The line with "## Ta6AlRh (P4/mmm)", the line with "melt-quenched amorphous 65.5GeO2·14.9Y2O3·19.5ZrO2", and all lines between them in the material below: return these exactly, and no others.

- _Source records_:
★ ★ ★
Estimates, from a fitted model

For each compound: ML-estimated thermal conductivity [W m⁻¹ K⁻¹]; ML-estimated Young's modulus E [GPa]; ML-estimated incompressibility [GPa]; ML-estimated melting point [K]
tantalum niobium silicide Ta₄.₅₈Nb₀.₄₂Si₃: 17.3, 320, 221, 2765
ordered GdHfIn₃Te₁.₅Se₆.₅: 0.64, 48, 36.5, 1290
Li3YbAs2: 3.23, 90, 49.7, 1411
Co2(BiO3)(OH)·H2O: 1.91, 76, 55, 966
silver rubidium iodide AgRbI₂: 0.329, 16, 14.6, 685
In1.7Cu0.7Se2.3: 2.53, 50, 49.1, 1089
C2/m Sc0.53Yb1.47Si2O7: 3.94, 200, 157, 2126
TlCl0.5Br0.5: 0.459, 24, 23.0, 691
Pnnm CuSe2(010) grown on Cmcm Sr2Ta2O7(010), coincidence cell 2 by ML-r2SCAN+rVV10 (remark: this method failed a lab check) → work of separation 0.39 J/m²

Estimates from a network trained on simulations for real and hypothetical materials:

According to ML-HSE06, Dy3MnGaS7 in #173 (remark: 4f levels left out) has a predicted bandgap energy of 2.81 eV.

Predictions of a model fitted to DFT for known or invented materials

## YScZn2Pt4 (I4/mmm, No. 139)
ML-r2SCAN meta-GGA results
sunlight absorbed by an opaque piece: 41.1 %

## ordered Ba0.75Ca0.25O (I4/mmm, No. 139)
ML-r²SCAN shifted to the HSE06 gap results
refractive index at 589 nm (along c): 1.98

## Zn3GaAlSe8 (R3m, No. 160)
ML-r2SCAN meta-GGA results
vibrational free energy (1000 K): -431 meV/atom

## In5Si (Cmmm, No. 65)
ML-r2SCAN meta-GGA results
elastic constant (C12): 40 GPa

## Cd2Si5As8 (Cc, No. 9)
ML-r2SCAN meta-GGA results
universal anisotropy index: 0.37

## ordered RuHf0.5Ti0.5 (I-43m, No. 217)
ML-r2SCAN meta-GGA results
universal anisotropy index: 0.223

## Ba6GaN5 (P63/mcm, No. 193), Pr-for-Ba substitution (Pr_Ba), under the most favorable growth conditions for the defect
ML-r²SCAN with HSE06 band edges results
remark: further charges may be stable
formation energy with Fermi level at valence band top (charge 0): 0.20 eV

## Eu2Mg4InBi3 (P-4m2, No. 115)
ML-r²SCAN+rVV10 results
cohesive energy: 2.79 eV/atom

## Ta6AlRh (P4/mmm)
ML-r2SCAN meta-GGA results
daylight through a 10 nm film: 16.0 %

## MoAu7 (I4/mmm, No. 139)
ML-r2SCAN meta-GGA results
colour CIELAB (L*): 83.5

## Ru2Sn3 (P-4c2, No. 116)
ML-r2SCAN meta-GGA results
mean longitudinal polar phonon: 20.8 meV

## Zn(0001)/Si-terminated Ti3SiC2(0001)
ML-r²SCAN+rVV10 results
remark: this method failed a lab check
work of adhesion (at most twice the metal's surface energy): 1.13 J/m²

# Surrogate-model predictions for materials that may not exist (not simulated directly)

hexagonal WC (tungsten carbide) (P-6m2) by ML-r2SCAN+rVV10, quasi-harmonic to first order → mean linear thermal expansion at 300 K by r2SCAN 3.6 10⁻⁶/K
a-HfO2–Zn interface, interfacial oxygen 7 nm⁻² by ML-DFT (r2SCAN) (remark: a learned potential made the glass) → unrelaxed work of separation 3.26 J/m²
1L Sb2Te3/Zn(0001) interface by ML-r2SCAN+rVV10 → unrelaxed work of separation 0.49 J/m²
monoclinic AgZrGe2O7 (C2) by ML-DFT (r2SCAN) → hole mass 5.5 m_e
Ba4CaS5 (R-3m), (10-17) surface, from the bulk band edges by ML-r2SCAN+rVV10 → ionization potential 4.59 eV
hexagonal Ru (ruthenium metal) (P63/mmc), dilute Ta impurity by ML-DFT (r2SCAN) → heat of solution from its element -0.71 eV
melt-quenched amorphous 65.5GeO2·14.9Y2O3·19.5ZrO2 by ML-r2SCAN+rVV10 (remark: a learned potential made the glass) → formation energy -2.59 eV/atom
tetragonal W3RhCu2 (P4/mmm) by ML-DFT (r2SCAN) → plasma frequency 5.61 eV
β-W(111)/β-Zr2N2S(0001) stack by ML-r2SCAN+rVV10 (remark: this method failed a lab check) → work of separation 3.30 J/m²
Ru in the Ti matrix (T = 550 K) by ML-DFT (r2SCAN) → free energy of segregation to grain boundaries -0.54 eV
orthorhombic Sc2Co3Si4 (Cmce) by ML-DFT (r2SCAN) → shear modulus 103 GPa
tetragonal MnV2O7 (P4/n) by ML-r2SCAN+U → hole mass 6.1 m_e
★ ★ ★
- _Exercise response_:
## Ta6AlRh (P4/mmm)
ML-r2SCAN meta-GGA results
daylight through a 10 nm film: 16.0 %

## MoAu7 (I4/mmm, No. 139)
ML-r2SCAN meta-GGA results
colour CIELAB (L*): 83.5

## Ru2Sn3 (P-4c2, No. 116)
ML-r2SCAN meta-GGA results
mean longitudinal polar phonon: 20.8 meV

## Zn(0001)/Si-terminated Ti3SiC2(0001)
ML-r²SCAN+rVV10 results
remark: this method failed a lab check
work of adhesion (at most twice the metal's surface energy): 1.13 J/m²

# Surrogate-model predictions for materials that may not exist (not simulated directly)

hexagonal WC (tungsten carbide) (P-6m2) by ML-r2SCAN+rVV10, quasi-harmonic to first order → mean linear thermal expansion at 300 K by r2SCAN 3.6 10⁻⁶/K
a-HfO2–Zn interface, interfacial oxygen 7 nm⁻² by ML-DFT (r2SCAN) (remark: a learned potential made the glass) → unrelaxed work of separation 3.26 J/m²
1L Sb2Te3/Zn(0001) interface by ML-r2SCAN+rVV10 → unrelaxed work of separation 0.49 J/m²
monoclinic AgZrGe2O7 (C2) by ML-DFT (r2SCAN) → hole mass 5.5 m_e
Ba4CaS5 (R-3m), (10-17) surface, from the bulk band edges by ML-r2SCAN+rVV10 → ionization potential 4.59 eV
hexagonal Ru (ruthenium metal) (P63/mmc), dilute Ta impurity by ML-DFT (r2SCAN) → heat of solution from its element -0.71 eV
melt-quenched amorphous 65.5GeO2·14.9Y2O3·19.5ZrO2 by ML-r2SCAN+rVV10 (remark: a learned potential made the glass) → formation energy -2.59 eV/atom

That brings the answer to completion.